→ Exercise description: Reproduce the records below exactly, with nothing altered.

-------------------------

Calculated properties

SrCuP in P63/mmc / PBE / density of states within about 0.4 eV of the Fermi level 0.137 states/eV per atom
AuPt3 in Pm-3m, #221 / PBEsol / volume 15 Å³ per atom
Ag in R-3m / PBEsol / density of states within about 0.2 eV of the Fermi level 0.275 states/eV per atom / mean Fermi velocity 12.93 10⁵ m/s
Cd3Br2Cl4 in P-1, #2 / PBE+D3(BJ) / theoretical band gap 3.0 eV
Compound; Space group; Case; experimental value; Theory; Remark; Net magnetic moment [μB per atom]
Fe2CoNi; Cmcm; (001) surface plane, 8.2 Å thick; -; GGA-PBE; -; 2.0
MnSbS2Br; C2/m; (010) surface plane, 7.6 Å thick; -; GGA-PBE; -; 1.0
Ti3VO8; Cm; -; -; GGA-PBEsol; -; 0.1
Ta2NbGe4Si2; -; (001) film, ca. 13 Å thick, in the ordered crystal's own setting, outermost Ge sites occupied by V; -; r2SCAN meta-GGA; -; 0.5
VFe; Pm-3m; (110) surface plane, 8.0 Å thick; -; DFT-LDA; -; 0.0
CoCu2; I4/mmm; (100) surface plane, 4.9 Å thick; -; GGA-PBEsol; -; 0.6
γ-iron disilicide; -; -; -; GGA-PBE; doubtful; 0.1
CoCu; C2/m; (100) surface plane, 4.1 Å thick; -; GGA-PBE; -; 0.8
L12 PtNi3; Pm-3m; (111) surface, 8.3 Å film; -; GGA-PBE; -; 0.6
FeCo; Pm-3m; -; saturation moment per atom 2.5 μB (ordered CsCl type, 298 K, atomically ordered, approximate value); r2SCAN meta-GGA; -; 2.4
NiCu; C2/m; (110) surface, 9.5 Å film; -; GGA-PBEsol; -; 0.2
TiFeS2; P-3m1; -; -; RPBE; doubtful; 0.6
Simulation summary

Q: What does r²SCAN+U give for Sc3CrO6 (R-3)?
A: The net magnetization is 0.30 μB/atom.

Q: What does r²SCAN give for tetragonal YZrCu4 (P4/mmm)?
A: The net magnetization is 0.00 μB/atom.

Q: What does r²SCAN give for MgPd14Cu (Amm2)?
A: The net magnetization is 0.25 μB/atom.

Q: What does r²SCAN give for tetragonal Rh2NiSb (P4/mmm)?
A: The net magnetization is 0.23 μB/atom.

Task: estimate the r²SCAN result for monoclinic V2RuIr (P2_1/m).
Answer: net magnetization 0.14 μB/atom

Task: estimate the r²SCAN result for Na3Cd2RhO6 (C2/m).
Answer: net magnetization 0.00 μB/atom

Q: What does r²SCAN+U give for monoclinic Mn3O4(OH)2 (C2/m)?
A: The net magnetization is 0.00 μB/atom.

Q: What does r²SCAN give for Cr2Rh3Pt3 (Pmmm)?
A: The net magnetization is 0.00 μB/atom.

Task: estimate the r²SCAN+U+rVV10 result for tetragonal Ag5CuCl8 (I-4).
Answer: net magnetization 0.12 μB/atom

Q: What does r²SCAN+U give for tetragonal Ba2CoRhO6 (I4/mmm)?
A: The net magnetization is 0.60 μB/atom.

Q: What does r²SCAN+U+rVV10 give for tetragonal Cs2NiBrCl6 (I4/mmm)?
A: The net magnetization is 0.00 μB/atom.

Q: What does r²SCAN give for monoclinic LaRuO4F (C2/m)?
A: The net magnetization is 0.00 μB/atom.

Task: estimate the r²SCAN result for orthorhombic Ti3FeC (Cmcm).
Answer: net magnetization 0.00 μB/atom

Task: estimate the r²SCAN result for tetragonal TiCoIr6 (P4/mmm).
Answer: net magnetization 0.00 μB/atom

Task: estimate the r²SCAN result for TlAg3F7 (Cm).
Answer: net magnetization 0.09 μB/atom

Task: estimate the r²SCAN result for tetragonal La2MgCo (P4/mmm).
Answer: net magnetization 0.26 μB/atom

-------------------------

→ Result below:
Calculated properties

SrCuP in P63/mmc / PBE / density of states within about 0.4 eV of the Fermi level 0.137 states/eV per atom
AuPt3 in Pm-3m, #221 / PBEsol / volume 15 Å³ per atom
Ag in R-3m / PBEsol / density of states within about 0.2 eV of the Fermi level 0.275 states/eV per atom / mean Fermi velocity 12.93 10⁵ m/s
Cd3Br2Cl4 in P-1, #2 / PBE+D3(BJ) / theoretical band gap 3.0 eV
Compound; Space group; Case; experimental value; Theory; Remark; Net magnetic moment [μB per atom]
Fe2CoNi; Cmcm; (001) surface plane, 8.2 Å thick; -; GGA-PBE; -; 2.0
MnSbS2Br; C2/m; (010) surface plane, 7.6 Å thick; -; GGA-PBE; -; 1.0
Ti3VO8; Cm; -; -; GGA-PBEsol; -; 0.1
Ta2NbGe4Si2; -; (001) film, ca. 13 Å thick, in the ordered crystal's own setting, outermost Ge sites occupied by V; -; r2SCAN meta-GGA; -; 0.5
VFe; Pm-3m; (110) surface plane, 8.0 Å thick; -; DFT-LDA; -; 0.0
CoCu2; I4/mmm; (100) surface plane, 4.9 Å thick; -; GGA-PBEsol; -; 0.6
γ-iron disilicide; -; -; -; GGA-PBE; doubtful; 0.1
CoCu; C2/m; (100) surface plane, 4.1 Å thick; -; GGA-PBE; -; 0.8
L12 PtNi3; Pm-3m; (111) surface, 8.3 Å film; -; GGA-PBE; -; 0.6
FeCo; Pm-3m; -; saturation moment per atom 2.5 μB (ordered CsCl type, 298 K, atomically ordered, approximate value); r2SCAN meta-GGA; -; 2.4
NiCu; C2/m; (110) surface, 9.5 Å film; -; GGA-PBEsol; -; 0.2
TiFeS2; P-3m1; -; -; RPBE; doubtful; 0.6
Simulation summary

Q: What does r²SCAN+U give for Sc3CrO6 (R-3)?
A: The net magnetization is 0.30 μB/atom.

Q: What does r²SCAN give for tetragonal YZrCu4 (P4/mmm)?
A: The net magnetization is 0.00 μB/atom.

Q: What does r²SCAN give for MgPd14Cu (Amm2)?
A: The net magnetization is 0.25 μB/atom.

Q: What does r²SCAN give for tetragonal Rh2NiSb (P4/mmm)?
A: The net magnetization is 0.23 μB/atom.

Task: estimate the r²SCAN result for monoclinic V2RuIr (P2_1/m).
Answer: net magnetization 0.14 μB/atom

Task: estimate the r²SCAN result for Na3Cd2RhO6 (C2/m).
Answer: net magnetization 0.00 μB/atom

Q: What does r²SCAN+U give for monoclinic Mn3O4(OH)2 (C2/m)?
A: The net magnetization is 0.00 μB/atom.

Q: What does r²SCAN give for Cr2Rh3Pt3 (Pmmm)?
A: The net magnetization is 0.00 μB/atom.

Task: estimate the r²SCAN+U+rVV10 result for tetragonal Ag5CuCl8 (I-4).
Answer: net magnetization 0.12 μB/atom

Q: What does r²SCAN+U give for tetragonal Ba2CoRhO6 (I4/mmm)?
A: The net magnetization is 0.60 μB/atom.

Q: What does r²SCAN+U+rVV10 give for tetragonal Cs2NiBrCl6 (I4/mmm)?
A: The net magnetization is 0.00 μB/atom.

Q: What does r²SCAN give for monoclinic LaRuO4F (C2/m)?
A: The net magnetization is 0.00 μB/atom.

Task: estimate the r²SCAN result for orthorhombic Ti3FeC (Cmcm).
Answer: net magnetization 0.00 μB/atom

Task: estimate the r²SCAN result for tetragonal TiCoIr6 (P4/mmm).
Answer: net magnetization 0.00 μB/atom

Task: estimate the r²SCAN result for TlAg3F7 (Cm).
Answer: net magnetization 0.09 μB/atom

Task: estimate the r²SCAN result for tetragonal La2MgCo (P4/mmm).
Answer: net magnetization 0.26 μB/atom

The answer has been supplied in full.